Every line of the material below should be copied exactly.
BEGIN SOURCE MATERIAL
Formula  Symmetry  System  Method  Remark  Result
distorted-rutile NbO$_2$  I4$_1$/a  O vacancy, 16f site at (0.12, 0.01, 0.26)  DD-RSH-CAM  further charges may be stable; The perfect crystal gains by a distortion that a defect or a carrier set off in another calculation, so it is probably unstable at 0 K, and these numbers are for the undistorted form  zero phonon line (hole capture at charge 0) 0.80 eV; relaxation energy (hole capture at charge 0) 0.35 eV; mean phonon energy (hole capture at charge 0) 60 meV; classical barrier to nonradiative capture (hole capture at charge 0) 0.15 eV; emission peak if radiative (hole capture at charge 0) 0.45 eV; emission width at 300 K (hole capture at charge 0) 0.37 eV
monoclinic Cu$_3$O$_{11}$V$_2$  C2/m  (001) facet, top layer a half-occupied layer of O, then 2 O, V and O, from the bulk band edges  DFT-HSE06  -  ionization potential 8.51 eV
monoclinic Ge$_2$P$_2$S$_6$  Pc  Cl on the S site, 2a site (0.48, 0.45, 0.28), most favorable growth conditions for the defect  r2SCAN+rVV10 with HSE06 band edges  -  formation energy with Fermi level in mid gap 0.89 eV
orthorhombic As$_6$Ca$_5$Ga$_2$  Pbam  Ge on the As site, lattice site 4h, frac. coords 0.02 0.41 0.5, in the growth limit where the defect forms most readily  r2SCAN with HSE06 band edges  further charges may be stable  formation energy with Fermi level in mid gap 0.47 eV
monoclinic As$_2$BaGa$_2$  P2$_1$/c  interstitial H, under the most favorable growth conditions for the defect  r2SCAN+rVV10 with HSE06 band edges  -  formation energy with Fermi level at valence band top (charge +1) 0.65 eV; formation energy with Fermi level at valence band top (charge 0) 2.21 eV; formation energy with Fermi level at valence band top (charge -1) 2.34 eV
triclinic B$_2$O$_5$Pb$_2$  P1  Ni on the Pb site, 1a site (0.75, 0.49, 0.17), most favorable growth conditions for the defect  r2SCAN with HSE06 band edges  -  formation energy with Fermi level in mid gap 1.00 eV
Ba2Y(CO3)2F3  Pbcn  Y on Ba's site  DFT-HSE06  -  transition level above valence band (+1/-1) 5.54 eV; transition level below conduction band (+1/-1) 1.82 eV; transition level above valence band (-1/-3) 6.34 eV; transition level below conduction band (-1/-3) 1.02 eV
orthorhombic Au$_2$BaS$_4$Sn  C222$_1$  (010) facet, top layer Ba, then 2 S  r2SCAN+rVV10  -  outer atoms move out from slab middle (Ba) -0.59 Å
tetragonal Ba$_3$O$_5$Si  I4/mcm  excess electron self-trapped as a small polaron  DFT-r2SCAN  -  trapping energy 0.28 eV; level below conduction band 1.00 eV; distortion energy 0.72 eV
tetragonal AlCuHg$_2$S$_4$  I$\bar{4}$  Sm on the Hg site, Wyckoff 2c, x = 0, y = 0.5, z = 0.25, in the chemical potential limit that most favors the defect  r2SCAN with HSE06 band edges  -  formation energy with Fermi level in mid gap 0.88 eV
rhombohedral HISTh  R3m  -  r2SCAN+rVV10  -  exfoliation energy 17.0 meV/Å²; exfoliation energy 61 meV/atom; exfoliation energy from a better stacking 17.5 meV/Å²; layer step in vacuum level 1.04 eV
alpha-Zn2V2O7  C2/c  (111) surface, ending in O over O, O and ZnV2O, from the bulk band edges  DFT-r2SCAN  -  ionization potential 8.37 eV
orthorhombic HgSe$_4$Zn$_3$  Pmn2$_1$  interstitial Se  r2SCAN+rVV10 with HSE06 band edges  -  transition level above valence band (+1/0) 0.35 eV; transition level below conduction band (+1/0) 1.34 eV
tetragonal Ag$_6$O$_8$SeSi  I4$_1$/amd  N on the O site, 16h site at (0, 0.06, 0.82)  r2SCAN with HSE06 band edges  -  unpaired electrons (charge 0) 1
monoclinic AlIn$_3$N$_4$  Cm  -  r2SCAN with HSE06 band edges  -  p type limit above valence band 0.73 eV; n type limit below conduction band -1.91 eV
orthorhombic CaO$_5$Ti$_2$  Pbam  (111) facet, top layer Ca, then 2 O, from the bulk band edges  DFT-r2SCAN  -  ionization potential 6.58 eV
monoclinic Bi$_3$InSe$_8$Sn$_2$  C2/m  (100) facet, top layer Sn, then 2 Se, from the bulk band edges  r2SCAN+rVV10  -  electron affinity 4.19 eV
hexagonal AgAl$_2$CuO$_4$  P$\bar{6}$m2  F on the O site, 2g site at (0, 0, 0.18)  DFT-HSE06  further charges may be stable  transition level above valence band (+1/0) 1.71 eV; transition level below conduction band (+1/0) 0.63 eV
orthorhombic Al$_3$GaN$_4$  Pmn2$_1$  antisite N on the Al sublattice, 2a (0, 0.83, 0.5)  r2SCAN with HSE06 band edges  -  unpaired electrons (charge +2) 0.00; unpaired electrons (charge +1) 1; unpaired electrons (charge 0) 0.00; unpaired electrons (charge -1) 1; unpaired electrons (charge -2) 0.00; unpaired electrons (charge -3) 1
orthorhombic S$_4$SnSr$_2$  Ama2  antisite Sn on the S sublattice, Wyckoff site 8c, atomic coordinates 0.05, 0.27, 0.16  DFT-HSE06  -  transition level above valence band (-1/-2) 3.13 eV; transition level below conduction band (-1/-2) 0.48 eV
K2ZrSi3O9  P63/m  O vacancy, site 6h at 0.48 0.39 0.25  r2SCAN with HSE06 band edges  -  transition level above valence band (+2/0) 3.06 eV; transition level below conduction band (+2/0) 3.62 eV; transition level above valence band (0/-1) 6.54 eV; transition level below conduction band (0/-1) 0.13 eV
fergusonite LaNbO$_4$  -  Ti on the Nb site  r2SCAN with HSE06 band edges  -  emission width at 300 K (electron capture at charge 0) 0.65 eV
triclinic CLiNaO$_3$  P1  (010) facet, top layer Na, then O and, on the other side, top layer Li, then 2 Li  DFT-r2SCAN  -  mean surface energy 0.64 J/m²; filled surface states above valence top 0.57 eV; mean tensile surface stress averaged over directions 0.7 N/m
triclinic Cu$_3$GaO$_{14}$V$_4$  P1  (010) facet, top layer O, then VO (out of V$_2$O), O, O, Ga and O  r2SCAN+U  -  work function 7.11 eV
END SOURCE MATERIAL
- **PROBLEM SOLUTION**:
Formula  Symmetry  System  Method  Remark  Result
distorted-rutile NbO$_2$  I4$_1$/a  O vacancy, 16f site at (0.12, 0.01, 0.26)  DD-RSH-CAM  further charges may be stable; The perfect crystal gains by a distortion that a defect or a carrier set off in another calculation, so it is probably unstable at 0 K, and these numbers are for the undistorted form  zero phonon line (hole capture at charge 0) 0.80 eV; relaxation energy (hole capture at charge 0) 0.35 eV; mean phonon energy (hole capture at charge 0) 60 meV; classical barrier to nonradiative capture (hole capture at charge 0) 0.15 eV; emission peak if radiative (hole capture at charge 0) 0.45 eV; emission width at 300 K (hole capture at charge 0) 0.37 eV
monoclinic Cu$_3$O$_{11}$V$_2$  C2/m  (001) facet, top layer a half-occupied layer of O, then 2 O, V and O, from the bulk band edges  DFT-HSE06  -  ionization potential 8.51 eV
monoclinic Ge$_2$P$_2$S$_6$  Pc  Cl on the S site, 2a site (0.48, 0.45, 0.28), most favorable growth conditions for the defect  r2SCAN+rVV10 with HSE06 band edges  -  formation energy with Fermi level in mid gap 0.89 eV
orthorhombic As$_6$Ca$_5$Ga$_2$  Pbam  Ge on the As site, lattice site 4h, frac. coords 0.02 0.41 0.5, in the growth limit where the defect forms most readily  r2SCAN with HSE06 band edges  further charges may be stable  formation energy with Fermi level in mid gap 0.47 eV
monoclinic As$_2$BaGa$_2$  P2$_1$/c  interstitial H, under the most favorable growth conditions for the defect  r2SCAN+rVV10 with HSE06 band edges  -  formation energy with Fermi level at valence band top (charge +1) 0.65 eV; formation energy with Fermi level at valence band top (charge 0) 2.21 eV; formation energy with Fermi level at valence band top (charge -1) 2.34 eV
triclinic B$_2$O$_5$Pb$_2$  P1  Ni on the Pb site, 1a site (0.75, 0.49, 0.17), most favorable growth conditions for the defect  r2SCAN with HSE06 band edges  -  formation energy with Fermi level in mid gap 1.00 eV
Ba2Y(CO3)2F3  Pbcn  Y on Ba's site  DFT-HSE06  -  transition level above valence band (+1/-1) 5.54 eV; transition level below conduction band (+1/-1) 1.82 eV; transition level above valence band (-1/-3) 6.34 eV; transition level below conduction band (-1/-3) 1.02 eV
orthorhombic Au$_2$BaS$_4$Sn  C222$_1$  (010) facet, top layer Ba, then 2 S  r2SCAN+rVV10  -  outer atoms move out from slab middle (Ba) -0.59 Å
tetragonal Ba$_3$O$_5$Si  I4/mcm  excess electron self-trapped as a small polaron  DFT-r2SCAN  -  trapping energy 0.28 eV; level below conduction band 1.00 eV; distortion energy 0.72 eV
tetragonal AlCuHg$_2$S$_4$  I$\bar{4}$  Sm on the Hg site, Wyckoff 2c, x = 0, y = 0.5, z = 0.25, in the chemical potential limit that most favors the defect  r2SCAN with HSE06 band edges  -  formation energy with Fermi level in mid gap 0.88 eV
rhombohedral HISTh  R3m  -  r2SCAN+rVV10  -  exfoliation energy 17.0 meV/Å²; exfoliation energy 61 meV/atom; exfoliation energy from a better stacking 17.5 meV/Å²; layer step in vacuum level 1.04 eV
alpha-Zn2V2O7  C2/c  (111) surface, ending in O over O, O and ZnV2O, from the bulk band edges  DFT-r2SCAN  -  ionization potential 8.37 eV
orthorhombic HgSe$_4$Zn$_3$  Pmn2$_1$  interstitial Se  r2SCAN+rVV10 with HSE06 band edges  -  transition level above valence band (+1/0) 0.35 eV; transition level below conduction band (+1/0) 1.34 eV
tetragonal Ag$_6$O$_8$SeSi  I4$_1$/amd  N on the O site, 16h site at (0, 0.06, 0.82)  r2SCAN with HSE06 band edges  -  unpaired electrons (charge 0) 1
monoclinic AlIn$_3$N$_4$  Cm  -  r2SCAN with HSE06 band edges  -  p type limit above valence band 0.73 eV; n type limit below conduction band -1.91 eV
orthorhombic CaO$_5$Ti$_2$  Pbam  (111) facet, top layer Ca, then 2 O, from the bulk band edges  DFT-r2SCAN  -  ionization potential 6.58 eV
monoclinic Bi$_3$InSe$_8$Sn$_2$  C2/m  (100) facet, top layer Sn, then 2 Se, from the bulk band edges  r2SCAN+rVV10  -  electron affinity 4.19 eV
hexagonal AgAl$_2$CuO$_4$  P$\bar{6}$m2  F on the O site, 2g site at (0, 0, 0.18)  DFT-HSE06  further charges may be stable  transition level above valence band (+1/0) 1.71 eV; transition level below conduction band (+1/0) 0.63 eV
orthorhombic Al$_3$GaN$_4$  Pmn2$_1$  antisite N on the Al sublattice, 2a (0, 0.83, 0.5)  r2SCAN with HSE06 band edges  -  unpaired electrons (charge +2) 0.00; unpaired electrons (charge +1) 1; unpaired electrons (charge 0) 0.00; unpaired electrons (charge -1) 1; unpaired electrons (charge -2) 0.00; unpaired electrons (charge -3) 1
orthorhombic S$_4$SnSr$_2$  Ama2  antisite Sn on the S sublattice, Wyckoff site 8c, atomic coordinates 0.05, 0.27, 0.16  DFT-HSE06  -  transition level above valence band (-1/-2) 3.13 eV; transition level below conduction band (-1/-2) 0.48 eV
K2ZrSi3O9  P63/m  O vacancy, site 6h at 0.48 0.39 0.25  r2SCAN with HSE06 band edges  -  transition level above valence band (+2/0) 3.06 eV; transition level below conduction band (+2/0) 3.62 eV; transition level above valence band (0/-1) 6.54 eV; transition level below conduction band (0/-1) 0.13 eV
fergusonite LaNbO$_4$  -  Ti on the Nb site  r2SCAN with HSE06 band edges  -  emission width at 300 K (electron capture at charge 0) 0.65 eV
triclinic CLiNaO$_3$  P1  (010) facet, top layer Na, then O and, on the other side, top layer Li, then 2 Li  DFT-r2SCAN  -  mean surface energy 0.64 J/m²; filled surface states above valence top 0.57 eV; mean tensile surface stress averaged over directions 0.7 N/m
triclinic Cu$_3$GaO$_{14}$V$_4$  P1  (010) facet, top layer O, then VO (out of V$_2$O), O, O, Ga and O  r2SCAN+U  -  work function 7.11 eV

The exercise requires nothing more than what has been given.